**The task:**
Of all the entries below, only the lines from the one with "We ran PBE0-D3(BJ)//ωB97X-D3(BJ) on the gas-phase ion-pair" up to and including the one with "is 11.58 eV." are to be duplicated exactly.

Dataset entries:
---------------
Calculated properties

When the gas-phase dissociative electron attachment e⁻ + ZnMe(OSiH3) → ZnMe + SiH3O⁻ is calculated with CCSD(T)//ωB97X-D3(BJ) (remark: not checked against measurements), the E$_{th}$ (thermochemical, 0 K) is 1.64 eV.
When the PH$_{3}$⁺ + Ni(CO) + 2e⁻ fragmentation channel of gas-phase Ni(CO)(PH$_{3}$) under electron impact is calculated with CCSD(T)//ωB97X-D3(BJ) (remark: not checked against measurements; some of this molecule's thresholds have a large triples correction), the E$_{th}$ (thermochemical, 0 K) is 11.36 eV.
We ran PBE0-D3(BJ)//ωB97X-D3(BJ) on the gas-phase dissociative electron attachment e⁻ + SnCl3(OtBu) → SnCl2(OtBu)⁻ + Cl (remark: not checked against measurements) and found that its E$_{th}$ (thermochemical, 0 K) is -0.10 eV.
When the gas-phase ion-pair formation e⁻ + Hmmp → CH3OCH2C(CH3)OH⁺ + CH3⁻ + e⁻ (parent molecule: 1-methoxy-2-methyl-2-propanol) is calculated with ωB97M-V//ωB97X-D3(BJ) (remark: not checked against measurements), the E$_{th}$ (thermochemical, 0 K) is 9.42 eV.
We ran ωB97M-V//ωB97X-D3(BJ) on the gas-phase dissociative ionization e⁻ + Ga(allyl)Me → GaMe⁺ + allyl + 2 e⁻ (remark: not checked against measurements) and found that its E$_{th}$ (thermochemical, 0 K) is 8.55 eV.
When Br⁻ formation from gaseous SnBrI by electron-induced ion-pair dissociation, leaving SnI⁺ is calculated with r2SCAN-D4//ωB97X-D3(BJ) (remark: not checked against measurements), the E$_{th}$ (thermochemical, 0 K) is 7.08 eV.
When the RhH$_{2}$ + H⁺ + 2e⁻ channel in the electron ionization of gas-phase RhH$_{3}$ is calculated with PBE0-D3(BJ)//ωB97X-D3(BJ) (remark: not checked against measurements), the E$_{th}$ (thermochemical, 0 K) is 16.37 eV.
We ran CCSD(T)//ωB97X-D3(BJ) on the gas-phase dissociative ionization e⁻ + CF3CHF → C2HF3⁺ + F + 2 e⁻ (parent molecule: 1,2,2,2-tetrafluoroethyl radical) (remark: not checked against measurements) and found that its E$_{th}$ (thermochemical, 0 K) is 12.93 eV.
When the gas-phase ion-pair formation e⁻ + Cr(acac)3 → Cr(acac)2⁺ + acac⁻ + e⁻ (acac: acetylacetonato) is calculated with B2GP-PLYP-D3(BJ)//ωB97X-D3(BJ) (remark: not checked against measurements), the E$_{th}$ (thermochemical, 0 K) is 7.15 eV.
We ran r2SCAN-D4//ωB97X-D3(BJ) on electron-impact cracking of FCO gas to CO⁺ + F + 2e⁻ (remark: not checked against measurements) and found that its E$_{th}$ (thermochemical, 0 K) is 15.77 eV.
When the gas-phase dipolar dissociation e⁻ + C$_{7}$F$_{8}$ → C$_{6}$F$_{5}$⁻ + CF$_{3}$⁺ + e⁻ (parent molecule: octafluorotoluene) is calculated with ωB97M-V//ωB97X-D3(BJ) (remark: not checked against measurements), the E$_{th}$ (thermochemical, 0 K) is 10.39 eV.
We ran B2GP-PLYP-D3(BJ)//ωB97X-D3(BJ) on the gas-phase dissociative electron attachment e⁻ + SnCl3(NEtMe) → SnCl2(NEtMe) + Cl⁻ (remark: not checked against measurements) and found that its E$_{th}$ (thermochemical, 0 K) is -0.29 eV.
When electron-impact cracking of SiHClI$_{2}$ gas to SiHClI⁺ + I + 2e⁻ is calculated with B2GP-PLYP-D3(BJ)//ωB97X-D3(BJ) (remark: not checked against measurements), the E$_{th}$ (thermochemical, 0 K) is 10.55 eV.
When the gas-phase dissociative electron attachment e⁻ + GaHMe2 → GaHMe + CH3⁻ is calculated with r2SCAN-D4//ωB97X-D3(BJ) (remark: not checked against measurements), the E$_{th}$ (thermochemical, 0 K) is 3.11 eV.
When electron-impact cracking of PF$_{2}$Cl gas to PF$_{2}$⁺ + Cl + 2e⁻ is calculated with CCSD(T)//ωB97X-D3(BJ) (remark: not checked against measurements), the E$_{th}$ (thermochemical, 0 K) is 12.48 eV.
When the gas-phase DEA reaction RuO$_{2}$(OH) + e⁻ → RuO(OH)⁻ + O is calculated with B2GP-PLYP-D3(BJ)//ωB97X-D3(BJ) (remark: not checked against measurements; a ground state's spin is unsure), the E$_{th}$ (thermochemical, 0 K) is 3.43 eV.
We ran ωB97M-V//ωB97X-D3(BJ) on the gas-phase dissociative electron attachment e⁻ + AlMe(acac) → Al(acac)⁻ + CH3 (acac: acetylacetonato) (remark: not checked against measurements) and found that its E$_{th}$ (thermochemical, 0 K) is 1.17 eV.
We ran r2SCAN-D4//ωB97X-D3(BJ) on the gas-phase DEA reaction TiHF + e⁻ → TiF⁻ + H (remark: not checked against measurements) and found that its E$_{th}$ (thermochemical, 0 K) is 2.02 eV.
We ran ωB97M-V//ωB97X-D3(BJ) on the gas-phase dissociative electron attachment e⁻ + InF3(NHMe2) → InF3⁻ + HNMe2 (remark: not checked against measurements) and found that its E$_{th}$ (thermochemical, 0 K) is -0.81 eV.
When F⁻ formation from gaseous VF$_{5}$ by electron-induced ion-pair dissociation, leaving VF$_{4}$⁺ is calculated with B2GP-PLYP-D3(BJ)//ωB97X-D3(BJ) (remark: not checked against measurements), the E$_{th}$ (thermochemical, 0 K) is 9.69 eV.
When Cl⁻ formation from gaseous NbFCl by electron-induced ion-pair dissociation, leaving NbF⁺ is calculated with PBE0-D3(BJ)//ωB97X-D3(BJ) (remark: not checked against measurements), the E$_{th}$ (thermochemical, 0 K) is 8.91 eV.
We ran r2SCAN-D4//ωB97X-D3(BJ) on the gas-phase dissociative ionization e⁻ + GeF4(NMe3) → GeF4⁺ + NMe3 + 2 e⁻ (remark: not checked against measurements) and found that its E$_{th}$ (thermochemical, 0 K) is 15.33 eV.
When dissociative electron attachment to gas-phase Mo(CO)2(NH3) producing Mo(CO)2⁻ and NH3 is calculated with CCSD(T)//ωB97X-D3(BJ) (remark: not checked against measurements; some of this molecule's thresholds have a large triples correction; a ground state's spin is unsure), the E$_{th}$ (thermochemical, 0 K) is -0.08 eV.
When the gas-phase dissociative electron attachment e⁻ + MoOCl(OMe) → MoO(OMe)⁻ + Cl is calculated with CCSD(T)//ωB97X-D3(BJ) (remark: not checked against measurements; some of this molecule's thresholds have a large triples correction), the E$_{th}$ (thermochemical, 0 K) is 3.24 eV.
We ran B2GP-PLYP-D3(BJ)//ωB97X-D3(BJ) on the PO(OH) + O⁺ + 2e⁻ channel in the electron ionization of gas-phase PO$_{2}$(OH) (remark: not checked against measurements) and found that its E$_{th}$ (thermochemical, 0 K) is 18.53 eV.
We ran PBE0-D3(BJ)//ωB97X-D3(BJ) on the gas-phase ion-pair formation e⁻ + CMe2 → CMe⁺ + CH3⁻ + e⁻ (remark: not checked against measurements; a ground state's spin is unsure) and found that its E$_{th}$ (thermochemical, 0 K) is 12.15 eV.
We ran r2SCAN-D4//ωB97X-D3(BJ) on the gas-phase dissociative ionization e⁻ + SeOF3 → SeF3⁺ + O + 2 e⁻ (remark: not checked against measurements) and found that its E$_{th}$ (thermochemical, 0 K) is 11.80 eV.
When electron-impact cracking of CH$_{2}$ClI gas to CH$_{2}$I⁺ + Cl + 2e⁻ is calculated with B2GP-PLYP-D3(BJ)//ωB97X-D3(BJ) (remark: this method's mean absolute error is over its lab check's limit), the E$_{th}$ (thermochemical, 0 K) is 11.58 eV.
We ran B2GP-PLYP-D3(BJ)//ωB97X-D3(BJ) on the gas-phase ion-pair formation e⁻ + Si(iBu)Cl3 → Si(iBu)Cl2⁺ + Cl⁻ + e⁻ (remark: not checked against measurements) and found that its E$_{th}$ (thermochemical, 0 K) is 8.11 eV.
We ran PBE0-D3(BJ)//ωB97X-D3(BJ) on the gas-phase dissociative electron attachment e⁻ + Ta(O)H2 → TaH2 + O⁻ (remark: not checked against measurements; a ground state's spin is unsure) and found that its E$_{th}$ (thermochemical, 0 K) is 6.93 eV.
When dissociative electron attachment to gas-phase IrF yielding F⁻ and Ir is calculated with CCSD(T)//ωB97X-D3(BJ) (remark: not checked against measurements; includes a large, rough spin-orbit shift), the E$_{th}$ (thermochemical, 0 K) is 0.68 eV.
When dissociative electron attachment to gas-phase HCl yielding H⁻ and Cl is calculated with PBE0-D3(BJ)//ωB97X-D3(BJ) (remark: not checked against measurements), the E$_{th}$ (thermochemical, 0 K) is 3.72 eV.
---------------
**Exercise response:**
We ran PBE0-D3(BJ)//ωB97X-D3(BJ) on the gas-phase ion-pair formation e⁻ + CMe2 → CMe⁺ + CH3⁻ + e⁻ (remark: not checked against measurements; a ground state's spin is unsure) and found that its E$_{th}$ (thermochemical, 0 K) is 12.15 eV.
We ran r2SCAN-D4//ωB97X-D3(BJ) on the gas-phase dissociative ionization e⁻ + SeOF3 → SeF3⁺ + O + 2 e⁻ (remark: not checked against measurements) and found that its E$_{th}$ (thermochemical, 0 K) is 11.80 eV.
When electron-impact cracking of CH$_{2}$ClI gas to CH$_{2}$I⁺ + Cl + 2e⁻ is calculated with B2GP-PLYP-D3(BJ)//ωB97X-D3(BJ) (remark: this method's mean absolute error is over its lab check's limit), the E$_{th}$ (thermochemical, 0 K) is 11.58 eV.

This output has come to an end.